=== HOW TO COMPLETE THIS TASK ===
Return all lines from the entries below in which the word "ionization" is present.

=== RAW DATA ===
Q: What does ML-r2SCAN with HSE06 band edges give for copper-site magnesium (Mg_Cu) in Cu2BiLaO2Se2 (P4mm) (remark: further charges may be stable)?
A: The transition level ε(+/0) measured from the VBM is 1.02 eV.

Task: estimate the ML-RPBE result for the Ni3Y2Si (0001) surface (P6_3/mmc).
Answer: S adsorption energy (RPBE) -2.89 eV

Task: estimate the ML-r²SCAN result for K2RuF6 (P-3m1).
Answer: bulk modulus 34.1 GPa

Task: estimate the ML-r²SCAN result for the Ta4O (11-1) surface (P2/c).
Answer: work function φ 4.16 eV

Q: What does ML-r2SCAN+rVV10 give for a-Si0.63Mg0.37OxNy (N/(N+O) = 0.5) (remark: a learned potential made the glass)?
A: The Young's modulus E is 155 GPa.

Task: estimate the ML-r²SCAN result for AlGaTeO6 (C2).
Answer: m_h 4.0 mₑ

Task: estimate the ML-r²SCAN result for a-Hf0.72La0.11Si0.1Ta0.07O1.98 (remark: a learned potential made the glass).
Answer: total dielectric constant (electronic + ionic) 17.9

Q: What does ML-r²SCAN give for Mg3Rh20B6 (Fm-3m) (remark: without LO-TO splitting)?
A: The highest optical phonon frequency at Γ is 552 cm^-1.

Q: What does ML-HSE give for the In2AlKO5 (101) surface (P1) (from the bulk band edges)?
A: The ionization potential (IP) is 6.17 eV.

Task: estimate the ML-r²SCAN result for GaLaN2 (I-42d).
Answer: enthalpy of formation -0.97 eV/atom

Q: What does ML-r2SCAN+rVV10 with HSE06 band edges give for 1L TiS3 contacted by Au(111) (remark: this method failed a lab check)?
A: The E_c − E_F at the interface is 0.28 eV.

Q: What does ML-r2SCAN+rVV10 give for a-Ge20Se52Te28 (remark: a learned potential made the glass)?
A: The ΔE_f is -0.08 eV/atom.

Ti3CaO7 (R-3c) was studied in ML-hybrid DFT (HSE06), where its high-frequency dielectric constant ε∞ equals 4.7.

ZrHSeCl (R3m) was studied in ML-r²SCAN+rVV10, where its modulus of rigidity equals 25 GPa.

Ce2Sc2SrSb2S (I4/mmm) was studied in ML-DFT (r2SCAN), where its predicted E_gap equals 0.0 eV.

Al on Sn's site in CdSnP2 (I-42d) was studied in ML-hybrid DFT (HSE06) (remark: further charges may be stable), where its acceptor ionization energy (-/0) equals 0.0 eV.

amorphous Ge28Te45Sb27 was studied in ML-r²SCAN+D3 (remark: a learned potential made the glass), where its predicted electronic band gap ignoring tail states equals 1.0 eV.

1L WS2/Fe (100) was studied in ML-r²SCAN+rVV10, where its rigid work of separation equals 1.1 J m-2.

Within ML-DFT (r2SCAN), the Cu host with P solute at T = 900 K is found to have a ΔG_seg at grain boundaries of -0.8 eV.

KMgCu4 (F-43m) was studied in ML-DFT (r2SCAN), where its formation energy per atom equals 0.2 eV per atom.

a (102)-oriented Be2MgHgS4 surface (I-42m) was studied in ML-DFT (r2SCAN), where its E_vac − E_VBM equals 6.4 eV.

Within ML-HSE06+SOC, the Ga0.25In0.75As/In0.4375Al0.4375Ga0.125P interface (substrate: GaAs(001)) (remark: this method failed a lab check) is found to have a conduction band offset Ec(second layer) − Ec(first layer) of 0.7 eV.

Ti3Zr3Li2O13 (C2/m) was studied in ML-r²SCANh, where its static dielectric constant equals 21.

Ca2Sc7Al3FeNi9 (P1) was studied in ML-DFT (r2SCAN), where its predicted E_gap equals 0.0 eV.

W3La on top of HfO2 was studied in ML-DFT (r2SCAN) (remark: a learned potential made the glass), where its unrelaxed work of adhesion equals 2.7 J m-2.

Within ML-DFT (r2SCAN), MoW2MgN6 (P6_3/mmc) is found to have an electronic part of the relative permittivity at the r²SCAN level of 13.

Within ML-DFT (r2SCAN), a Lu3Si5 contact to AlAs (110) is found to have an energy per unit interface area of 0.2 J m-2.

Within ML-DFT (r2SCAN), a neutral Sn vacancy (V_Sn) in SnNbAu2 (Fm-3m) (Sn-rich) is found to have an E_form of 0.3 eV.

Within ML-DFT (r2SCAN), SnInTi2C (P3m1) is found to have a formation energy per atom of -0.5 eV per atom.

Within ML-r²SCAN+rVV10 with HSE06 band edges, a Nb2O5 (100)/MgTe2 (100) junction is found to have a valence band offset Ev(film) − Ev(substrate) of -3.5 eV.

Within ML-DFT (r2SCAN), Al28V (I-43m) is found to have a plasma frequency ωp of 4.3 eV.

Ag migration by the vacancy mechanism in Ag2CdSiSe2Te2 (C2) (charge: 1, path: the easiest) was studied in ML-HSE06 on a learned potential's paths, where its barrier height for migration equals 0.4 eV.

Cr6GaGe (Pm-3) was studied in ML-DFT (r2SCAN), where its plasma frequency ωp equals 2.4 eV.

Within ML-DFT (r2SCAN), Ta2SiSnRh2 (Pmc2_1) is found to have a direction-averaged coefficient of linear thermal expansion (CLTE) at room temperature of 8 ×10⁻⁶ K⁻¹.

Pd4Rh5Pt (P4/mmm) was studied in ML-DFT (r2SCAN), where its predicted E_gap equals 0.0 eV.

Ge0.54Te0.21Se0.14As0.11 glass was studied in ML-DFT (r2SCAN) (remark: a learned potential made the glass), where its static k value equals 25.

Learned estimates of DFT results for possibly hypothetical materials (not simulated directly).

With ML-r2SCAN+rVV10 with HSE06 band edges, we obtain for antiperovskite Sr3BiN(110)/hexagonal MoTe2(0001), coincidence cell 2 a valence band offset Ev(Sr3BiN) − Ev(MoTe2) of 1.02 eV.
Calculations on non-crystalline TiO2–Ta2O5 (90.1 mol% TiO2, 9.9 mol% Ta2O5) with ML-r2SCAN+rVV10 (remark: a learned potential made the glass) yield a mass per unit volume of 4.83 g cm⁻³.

=== TASK SOLUTION ===
A: The ionization potential (IP) is 6.17 eV.
Al on Sn's site in CdSnP2 (I-42d) was studied in ML-hybrid DFT (HSE06) (remark: further charges may be stable), where its acceptor ionization energy (-/0) equals 0.0 eV.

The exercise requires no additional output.